- WHAT YOU SHOULD DO: In the listing that follows, the lines starting at the one containing "Task: estimate the rev-vdW-DF2" and ending at the one containing "Calculations on Zn7S2Te5" are to be returned exactly, both boundary lines included, and no others.

- DATA:
Task: estimate the PET-OMAD-S (machine-learned potential) result for ordered Ga0.5Al0.125In0.375As0.5Sb0.5 (Cm).
Answer: E_form -0.01 eV/atom

Task: estimate the DFT-HSE06 result for a 2D form of HBiSe2O6.
Answer: cell length a 4.778 Å, lattice parameter b 4.798 Å and vertical distance between the top and bottom atoms 4.940 Å

Q: What does DFT-r2SCAN give for ordered Sc0.625Al0.375N (P-4)?
A: The cell length a is 4.715 Å and the lattice constant c is 9.239 Å.

Task: estimate the PET-OMat-S (machine-learned potential) result for In4Ga2Sb5P (C2) (remark: doubtful).
Answer: mixing enthalpy with respect to C2/m In2GaSb3 and C2/m In2GaP3 1.079 meV atom⁻¹

Q: What does MS-PBEl give for the Al3Co2Nb(110) surface (P4/mmm) (d_slab = 8.0 Å)?
A: The work function φ is 4.45 eV.

Task: estimate the rev-vdW-DF2 result for the CuPdMg3(100) surface (Cmcm) (d_slab = 6.7 Å) (remark: doubtful: it includes the strain energy of another functional's geometry).
Answer: γ_surf 1.05 J m⁻²

Task: estimate the DFT-PBEsol result for the ordered CdS0.8Te0.2(100) surface (I-4m2) (d_slab = 6.3 Å).
Answer: γ_surf 0.40 J m⁻²

Task: estimate the r2SCAN+SOC result for the (10-10) surface of Ca2Pd (P-62m) (6.8 Å film).
Answer: ionization potential (IP) 2.72 eV

Task: estimate the DFT-PBEsol result for a neutral Ir vacancy (next to 4 Co and 8 Ir) in Ir3Co (Pmmm) (32-atom cell, Ir-rich).
Answer: ΔEf 2.17 eV

Task: estimate the r2SCAN+SOC result for Al substituting for Ga (site 1 of 3) in Sr2Pd3AuGa4 (P-4m2) (1 in 16).
Answer: DOS within ~0.4 eV of EF 0.482 states/eV per atom

Q: What does DFT-PBEsol give for AlGa2Ni4Y (R-3m)?
A: The lowest q = 0 optical phonon frequency ν_opt (minus sign if imaginary) is 89.48 cm^-1.

Q: What does vdW-DF-C09 give for the V3Ti(001) surface (P4/nmm) (d_slab = 12.5 Å)?
A: The work function φ is 2.85 eV.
With WC, we obtain for KBaBi (space group F-43m) (remark: doubtful) a m_h* (harmonic average over directions) of 1.018 m0.
With hybrid DFT (HSE06), we obtain for La2CN2O2 (space group P-3m1) a theoretical E_gap of 5.08 eV.
With DFT (r2SCAN), we obtain for BaRu2P2 (space group I4/mmm) a wavenumber of the lowest-lying optical phonon at the Brillouin zone centre (negative if imaginary) of 76.59 cm⁻¹.
With hybrid DFT (HSE06), we obtain for CaLaPt (space group Cmcm) an average DOS within approximately ±0.2 eV of the Fermi level of 0.637 states/eV per atom.
With DFT (r2SCAN), we obtain for VBiO5 (space group C2/c) (+0.75% biaxial strain in the (001) plane) a wavenumber of the lowest-lying optical phonon at the Brillouin zone centre (negative if imaginary) of 35.41 cm⁻¹, an average high-frequency dielectric constant of 4.592 and a long-wavelength index of refraction (isotropic average) of 2.143.
With MACE-MPA-0 (machine-learned potential), we obtain for Mo2RhC (space group P6_3/mmc) an atomic volume of 12.8 Å^3/atom.
Calculations on CsKCaBrI3 (space group Imm2) with hybrid DFT (HSE06) yield a theoretical smallest valence-to-conduction band gap at the same k-point of 4.823 eV.
Calculations on Zn7S2Te5 (space group R3m) with r2SCAN+rVV10 yield an atomic volume of 25.5 Å^3/atom.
{"compound": "gaseous Y(vinyl)3", "method": "PBE0-D3(BJ)", "Y-C bond distance, center to ligand [Å]": 2.304, "intrinsic atomic orbital charge on the central Y [e]": 1.18, "Bader charge of the central Y atom [e]": 2.01}
{"compound": "gaseous YMe2", "system": "name: dimethylyttrium", "method": "ωB97X-D3(BJ)", "central atom–ligand distance d(Y–C) [Å]": 2.327, "angle C-Y-C [deg]": 114}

Computed values

compound  space group  method  heat of formation [eV/atom]
cubic PtPdSi  #216  PET-OMat-S (machine-learned potential)  -0.69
Calculated properties

[SCAN+rVV10] orthorhombic Ti2Cr2N3 (Fmmm, no. 69): density of states within about 0.4 eV of the Fermi level = 0.648 states/eV per atom
[PET-OMat-S (machine-learned potential)] CoMnS3 (P21/m), (100) surface, 11.3 Å film: surface energy = 0.54 J/m2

Q: What does LAK give for delta-Ni5Ga3 (a < b setting) (remark: not checked against measurements)?
A: The areal ballistic conductance for transport normal to the (111) plane is 0.574 ×10¹⁵ S/m² and the mean ballistic G/A, averaged over all planes is 0.568 ×10¹⁵ S/m².

Q: What does LAK give for the Pt-Cu-Al compound Pt2CuAl [P4/mmm] (r²SCAN geometry)?
A: The areal ballistic conductance for transport normal to the (001) plane is 0.433 ×10¹⁵ S/m², the areal ballistic conductance for transport normal to the (100) plane is 0.343 ×10¹⁵ S/m², the areal ballistic conductance for transport normal to the (110) plane is 0.333 ×10¹⁵ S/m², the areal ballistic conductance for transport normal to the (101) plane is 0.408 ×10¹⁵ S/m² and the areal ballistic conductance for transport normal to the (111) plane is 0.385 ×10¹⁵ S/m².

Task: estimate the r2SCAN+SOC result for the hafnium silicide Hf2Si [I4/mcm] (r²SCAN geometry).
Answer: areal ballistic conductance for transport normal to the (001) plane 0.491 ×10¹⁵ S/m², areal ballistic conductance for transport normal to the (100) plane 0.269 ×10¹⁵ S/m², areal ballistic conductance for transport normal to the (110) plane 0.265 ×10¹⁵ S/m², areal ballistic conductance for transport normal to the (101) plane 0.434 ×10¹⁵ S/m² and areal ballistic conductance for transport normal to the (111) plane 0.397 ×10¹⁵ S/m²

Task: estimate the r²SCAN result for the Sc-Ni-Ga compound ScNiGa2 [Cmcm] (at the r2SCAN equilibrium geometry, lattice constants ordered a < c < b).
Answer: areal ballistic conductance for transport normal to the (111) plane 0.538 ×10¹⁵ S/m²

Task: estimate the HSE06 result for MoGe2 [Pnma] (r2SCAN structure, axes b < a < c) (remark: its Fermi surface is small, so slight doping could change this greatly).
Answer: areal ballistic conductance for transport normal to the (001) plane 0.0399 ×10¹⁵ S/m², areal ballistic conductance for transport normal to the (100) plane 0.0447 ×10¹⁵ S/m², areal ballistic conductance for transport normal to the (010) plane 0.0403 ×10¹⁵ S/m², areal ballistic conductance for transport normal to the (110) plane 0.0414 ×10¹⁵ S/m², areal ballistic conductance for transport normal to the (101) plane 0.0443 ×10¹⁵ S/m² and areal ballistic conductance for transport normal to the (011) plane 0.0409 ×10¹⁵ S/m²

Task: estimate the r²SCAN result for B2 LuIr [Pm-3m] (r2SCAN structure).
Answer: areal ballistic conductance for transport normal to the (001) plane 0.334 ×10¹⁵ S/m², areal ballistic conductance for transport normal to the (110) plane 0.385 ×10¹⁵ S/m² and areal ballistic conductance for transport normal to the (111) plane 0.411 ×10¹⁵ S/m²

Q: What does r2SCAN+SOC give for the Sr-Au-Al compound SrAu3Al2 [Pnma] (r2SCAN-relaxed structure, b < c < a)?
A: The areal ballistic conductance for transport normal to the (111) plane is 0.285 ×10¹⁵ S/m².

Task: estimate the GGA-PBEsol result for Ni2TaGa [Fm-3m] (r2SCAN structure) (remark: the lattice has imaginary phonons at 295 K in one or more functionals).
Answer: areal ballistic conductance for transport normal to the (001) plane 0.585 ×10¹⁵ S/m², areal ballistic conductance for transport normal to the (110) plane 0.608 ×10¹⁵ S/m² and areal ballistic conductance for transport normal to the (111) plane 0.634 ×10¹⁵ S/m²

Simulation summary

[the study of doping limits (r2SCAN+rVV10, against HSE06's band edges)] trigonal In2HfTe4 (indium hafnium telluride) (P-3m1, No. 164): p-type doping limit relative to the valence band maximum = -0.73 eV, n-type doping limit below the CBM = -1.28 eV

First-principles data

r2SCAN+rVV10 run on N/Ru(0001) with 7.9 N atoms nm⁻² adsorbed on the originally clean surface, surface area of 0.76 nm² per cell (remark: from a provisional projection) finished: mean N-Ru ICOHP (added N bonded to 3 Ru, in an hcp hollow) = -4.98 eV, mean N-Ru bond order ICOBI (added N bonded to 3 Ru, in an hcp hollow) = 0.75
formula, symmetry, system, functional, remark, surface formation energy [J m-2]
AcTlSe₂, R3̄m, "(112̄0) facet, film thickness 4.5 Å", HSE, -, 0.42
NaRaIrH₆, F4̄3m, "(110) facet, film thickness 8.4 Å", HSE, "doubtful: the cells may differ in a second way, such as a distortion that only some of them made, so their differences needn't come from the stated change", 0.38
Mg3Au2In, Pmc21, "(110) surface, 11.9 Å film", GGA-PBEsol, -, 1.09
Ta4NbGe3, I4/mcm, "(100) surface, 10.1 Å film", GGA-PBEsol, -, 2.71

DFT results

## the reaction Ru(C6H6)(chd)* → Ru(cyclo[CH2CHCHCHCHCH])(C6H6)* + H* on Ru(0001) precovered with 7.5 H per nm², 1.59 nm² cell, chd: 1,3-cyclohexadiene
harmonic transition-state theory on optB88-vdW//rev-vdW-DF2 results
remark: the same calculation in rev-vdW-DF2 missed its lab check on clean surfaces' barriers; any barrier to entering the layer is left out; may be too fast, as any rise to the separated fragments isn't counted
log10 of the reactive sticking coefficient at 300 °C, neglecting site blocking by the layer: -0.5

## reaction Mo(CH2CHCH2)Cp(CO)2* → Mo(CH2CHCH2)(CO)2* + (Cp)* on Mo(110) precovered with 4.6 H per nm², 1.75 nm² cell
harmonic transition-state theory on RPBE//rev-vdW-DF2 results
remark: may be too fast, as any rise to the separated fragments isn't counted; DFT didn't follow the whole path
log10 of the reactive sticking coefficient at 300 °C, neglecting site blocking by the layer: -4.8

Computed values

Formula, Symmetry, System, Functional, Remark, Shortest distance from Nb to the nearest Nb [Å], Shortest distance from Nb to the nearest Al [Å], Shortest distance from Al to the nearest Al [Å]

- TASK RESULT:
Task: estimate the rev-vdW-DF2 result for the CuPdMg3(100) surface (Cmcm) (d_slab = 6.7 Å) (remark: doubtful: it includes the strain energy of another functional's geometry).
Answer: γ_surf 1.05 J m⁻²

Task: estimate the DFT-PBEsol result for the ordered CdS0.8Te0.2(100) surface (I-4m2) (d_slab = 6.3 Å).
Answer: γ_surf 0.40 J m⁻²

Task: estimate the r2SCAN+SOC result for the (10-10) surface of Ca2Pd (P-62m) (6.8 Å film).
Answer: ionization potential (IP) 2.72 eV

Task: estimate the DFT-PBEsol result for a neutral Ir vacancy (next to 4 Co and 8 Ir) in Ir3Co (Pmmm) (32-atom cell, Ir-rich).
Answer: ΔEf 2.17 eV

Task: estimate the r2SCAN+SOC result for Al substituting for Ga (site 1 of 3) in Sr2Pd3AuGa4 (P-4m2) (1 in 16).
Answer: DOS within ~0.4 eV of EF 0.482 states/eV per atom

Q: What does DFT-PBEsol give for AlGa2Ni4Y (R-3m)?
A: The lowest q = 0 optical phonon frequency ν_opt (minus sign if imaginary) is 89.48 cm^-1.

Q: What does vdW-DF-C09 give for the V3Ti(001) surface (P4/nmm) (d_slab = 12.5 Å)?
A: The work function φ is 2.85 eV.
With WC, we obtain for KBaBi (space group F-43m) (remark: doubtful) a m_h* (harmonic average over directions) of 1.018 m0.
With hybrid DFT (HSE06), we obtain for La2CN2O2 (space group P-3m1) a theoretical E_gap of 5.08 eV.
With DFT (r2SCAN), we obtain for BaRu2P2 (space group I4/mmm) a wavenumber of the lowest-lying optical phonon at the Brillouin zone centre (negative if imaginary) of 76.59 cm⁻¹.
With hybrid DFT (HSE06), we obtain for CaLaPt (space group Cmcm) an average DOS within approximately ±0.2 eV of the Fermi level of 0.637 states/eV per atom.
With DFT (r2SCAN), we obtain for VBiO5 (space group C2/c) (+0.75% biaxial strain in the (001) plane) a wavenumber of the lowest-lying optical phonon at the Brillouin zone centre (negative if imaginary) of 35.41 cm⁻¹, an average high-frequency dielectric constant of 4.592 and a long-wavelength index of refraction (isotropic average) of 2.143.
With MACE-MPA-0 (machine-learned potential), we obtain for Mo2RhC (space group P6_3/mmc) an atomic volume of 12.8 Å^3/atom.
Calculations on CsKCaBrI3 (space group Imm2) with hybrid DFT (HSE06) yield a theoretical smallest valence-to-conduction band gap at the same k-point of 4.823 eV.
Calculations on Zn7S2Te5 (space group R3m) with r2SCAN+rVV10 yield an atomic volume of 25.5 Å^3/atom.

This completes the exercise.